Instructions to follow ::
In the records below, count every line that contains the word "nearest" and report only the total.

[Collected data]
☆ ☆ ☆

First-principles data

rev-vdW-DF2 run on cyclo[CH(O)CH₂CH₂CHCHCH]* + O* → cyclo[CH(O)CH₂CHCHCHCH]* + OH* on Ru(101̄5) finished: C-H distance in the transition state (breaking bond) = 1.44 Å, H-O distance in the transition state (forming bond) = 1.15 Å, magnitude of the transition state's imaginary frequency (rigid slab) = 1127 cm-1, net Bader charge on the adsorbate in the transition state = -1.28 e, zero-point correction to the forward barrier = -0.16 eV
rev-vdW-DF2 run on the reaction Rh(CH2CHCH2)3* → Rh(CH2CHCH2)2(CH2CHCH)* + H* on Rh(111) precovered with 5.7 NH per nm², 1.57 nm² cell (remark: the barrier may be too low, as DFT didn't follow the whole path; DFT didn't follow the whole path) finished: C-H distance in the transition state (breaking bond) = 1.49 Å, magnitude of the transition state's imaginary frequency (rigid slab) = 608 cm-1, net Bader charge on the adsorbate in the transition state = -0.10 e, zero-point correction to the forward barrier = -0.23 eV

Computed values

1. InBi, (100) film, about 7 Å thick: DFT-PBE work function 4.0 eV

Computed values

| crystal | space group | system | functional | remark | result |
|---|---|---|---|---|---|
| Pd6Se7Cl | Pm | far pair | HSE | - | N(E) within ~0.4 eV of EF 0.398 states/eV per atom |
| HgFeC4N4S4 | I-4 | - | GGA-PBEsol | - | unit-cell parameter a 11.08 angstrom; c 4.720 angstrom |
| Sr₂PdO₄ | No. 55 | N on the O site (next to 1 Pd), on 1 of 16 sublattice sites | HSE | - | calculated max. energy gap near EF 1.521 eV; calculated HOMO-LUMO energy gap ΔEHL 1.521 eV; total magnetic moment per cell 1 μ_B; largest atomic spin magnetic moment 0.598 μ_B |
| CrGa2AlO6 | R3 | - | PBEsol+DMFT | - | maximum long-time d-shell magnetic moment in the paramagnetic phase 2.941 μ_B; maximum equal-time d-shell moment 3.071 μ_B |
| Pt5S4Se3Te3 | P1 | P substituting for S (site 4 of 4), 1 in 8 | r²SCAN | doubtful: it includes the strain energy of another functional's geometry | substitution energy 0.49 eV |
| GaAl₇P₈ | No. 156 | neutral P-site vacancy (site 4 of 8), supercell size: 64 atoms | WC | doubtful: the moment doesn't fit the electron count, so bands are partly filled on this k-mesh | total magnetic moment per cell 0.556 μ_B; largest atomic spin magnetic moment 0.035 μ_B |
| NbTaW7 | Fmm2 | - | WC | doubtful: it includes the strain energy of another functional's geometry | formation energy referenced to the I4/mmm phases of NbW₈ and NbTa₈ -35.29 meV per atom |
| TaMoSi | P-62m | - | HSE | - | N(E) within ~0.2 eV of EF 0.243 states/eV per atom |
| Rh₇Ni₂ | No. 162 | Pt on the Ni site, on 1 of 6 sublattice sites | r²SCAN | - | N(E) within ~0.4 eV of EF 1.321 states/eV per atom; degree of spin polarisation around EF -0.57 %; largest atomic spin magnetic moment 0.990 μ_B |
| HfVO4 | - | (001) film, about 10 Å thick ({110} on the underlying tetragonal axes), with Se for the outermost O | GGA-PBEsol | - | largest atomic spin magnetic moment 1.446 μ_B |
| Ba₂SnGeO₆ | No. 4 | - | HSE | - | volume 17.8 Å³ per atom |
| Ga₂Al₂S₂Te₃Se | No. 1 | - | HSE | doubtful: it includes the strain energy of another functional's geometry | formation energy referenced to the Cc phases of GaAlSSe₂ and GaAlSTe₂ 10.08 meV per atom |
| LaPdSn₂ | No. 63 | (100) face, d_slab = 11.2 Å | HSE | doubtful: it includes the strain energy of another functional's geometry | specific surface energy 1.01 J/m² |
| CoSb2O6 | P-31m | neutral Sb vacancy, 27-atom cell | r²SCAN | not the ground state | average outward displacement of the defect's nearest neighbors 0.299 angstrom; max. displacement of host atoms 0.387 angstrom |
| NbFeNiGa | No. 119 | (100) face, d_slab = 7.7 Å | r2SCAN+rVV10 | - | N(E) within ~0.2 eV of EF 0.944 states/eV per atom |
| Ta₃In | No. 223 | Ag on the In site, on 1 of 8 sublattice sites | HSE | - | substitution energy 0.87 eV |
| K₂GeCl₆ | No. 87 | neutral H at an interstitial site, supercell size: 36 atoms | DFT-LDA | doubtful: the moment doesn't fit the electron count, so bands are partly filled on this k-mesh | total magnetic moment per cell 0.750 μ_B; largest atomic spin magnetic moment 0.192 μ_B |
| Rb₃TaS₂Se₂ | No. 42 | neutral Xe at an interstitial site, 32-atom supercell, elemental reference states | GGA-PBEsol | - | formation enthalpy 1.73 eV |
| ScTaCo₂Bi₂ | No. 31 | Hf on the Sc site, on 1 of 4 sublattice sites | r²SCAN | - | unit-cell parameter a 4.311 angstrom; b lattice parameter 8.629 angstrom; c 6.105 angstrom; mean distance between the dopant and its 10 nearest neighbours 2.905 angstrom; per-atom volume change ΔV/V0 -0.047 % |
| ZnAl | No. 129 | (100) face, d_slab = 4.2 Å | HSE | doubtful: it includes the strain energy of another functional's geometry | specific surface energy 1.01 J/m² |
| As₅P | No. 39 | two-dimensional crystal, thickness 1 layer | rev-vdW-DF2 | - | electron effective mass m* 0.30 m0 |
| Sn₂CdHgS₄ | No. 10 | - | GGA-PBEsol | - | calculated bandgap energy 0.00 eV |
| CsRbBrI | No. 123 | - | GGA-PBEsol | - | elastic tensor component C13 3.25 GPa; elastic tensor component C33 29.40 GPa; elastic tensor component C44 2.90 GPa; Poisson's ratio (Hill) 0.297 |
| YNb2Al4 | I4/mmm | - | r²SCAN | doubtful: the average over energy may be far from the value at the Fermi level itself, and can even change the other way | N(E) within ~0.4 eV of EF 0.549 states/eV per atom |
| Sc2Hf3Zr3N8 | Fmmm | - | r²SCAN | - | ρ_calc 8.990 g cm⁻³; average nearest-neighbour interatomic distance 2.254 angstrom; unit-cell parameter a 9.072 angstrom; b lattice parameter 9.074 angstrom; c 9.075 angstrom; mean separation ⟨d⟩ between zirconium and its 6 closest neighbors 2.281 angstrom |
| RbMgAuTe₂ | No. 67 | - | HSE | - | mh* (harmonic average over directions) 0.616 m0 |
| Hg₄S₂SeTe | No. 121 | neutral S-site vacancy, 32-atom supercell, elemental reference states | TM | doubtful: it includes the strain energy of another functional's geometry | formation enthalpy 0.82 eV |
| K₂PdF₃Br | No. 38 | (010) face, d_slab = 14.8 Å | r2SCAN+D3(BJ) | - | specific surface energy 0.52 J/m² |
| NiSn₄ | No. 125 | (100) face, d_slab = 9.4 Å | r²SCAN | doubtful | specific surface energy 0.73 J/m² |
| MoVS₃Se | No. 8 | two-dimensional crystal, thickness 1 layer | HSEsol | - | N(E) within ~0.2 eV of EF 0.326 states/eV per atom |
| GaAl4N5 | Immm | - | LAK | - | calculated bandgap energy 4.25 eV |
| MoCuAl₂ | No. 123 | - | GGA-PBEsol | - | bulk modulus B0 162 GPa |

☆ ☆ ☆

Output of the exercise ::
3